» Problem requirements: Nothing but the lines below between the line holding "ML-r2SCAN with HSE06" and the line holding "ML-DFT-r2SCAN gives CaBi4Te7", inclusive, should appear in the answer, each set down exactly.

═════ Listed entries

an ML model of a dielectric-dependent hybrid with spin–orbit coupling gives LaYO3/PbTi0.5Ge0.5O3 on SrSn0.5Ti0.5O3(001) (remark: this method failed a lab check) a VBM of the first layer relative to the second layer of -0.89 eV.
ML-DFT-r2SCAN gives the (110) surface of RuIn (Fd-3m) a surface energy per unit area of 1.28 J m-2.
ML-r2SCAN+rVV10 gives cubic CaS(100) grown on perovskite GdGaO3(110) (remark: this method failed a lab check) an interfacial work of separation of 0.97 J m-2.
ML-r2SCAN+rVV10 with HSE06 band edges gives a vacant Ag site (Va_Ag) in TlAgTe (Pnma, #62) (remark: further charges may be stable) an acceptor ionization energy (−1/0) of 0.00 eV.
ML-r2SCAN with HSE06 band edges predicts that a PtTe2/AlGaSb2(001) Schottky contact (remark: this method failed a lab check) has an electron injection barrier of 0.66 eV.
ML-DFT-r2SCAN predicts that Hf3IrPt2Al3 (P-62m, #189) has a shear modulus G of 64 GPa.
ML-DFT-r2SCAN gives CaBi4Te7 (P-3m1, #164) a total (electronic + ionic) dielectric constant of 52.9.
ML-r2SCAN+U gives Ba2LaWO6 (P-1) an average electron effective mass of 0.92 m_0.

══════════
═════ Listed entries

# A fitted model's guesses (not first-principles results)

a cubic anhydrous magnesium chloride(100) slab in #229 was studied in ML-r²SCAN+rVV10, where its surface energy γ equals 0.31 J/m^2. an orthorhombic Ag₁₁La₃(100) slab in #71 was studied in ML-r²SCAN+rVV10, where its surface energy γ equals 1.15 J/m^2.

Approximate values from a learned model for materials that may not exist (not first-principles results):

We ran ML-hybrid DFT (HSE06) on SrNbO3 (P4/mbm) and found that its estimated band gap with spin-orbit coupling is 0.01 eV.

══════════

» Answer to this exercise:
ML-r2SCAN with HSE06 band edges predicts that a PtTe2/AlGaSb2(001) Schottky contact (remark: this method failed a lab check) has an electron injection barrier of 0.66 eV.
ML-DFT-r2SCAN predicts that Hf3IrPt2Al3 (P-62m, #189) has a shear modulus G of 64 GPa.
ML-DFT-r2SCAN gives CaBi4Te7 (P-3m1, #164) a total (electronic + ionic) dielectric constant of 52.9.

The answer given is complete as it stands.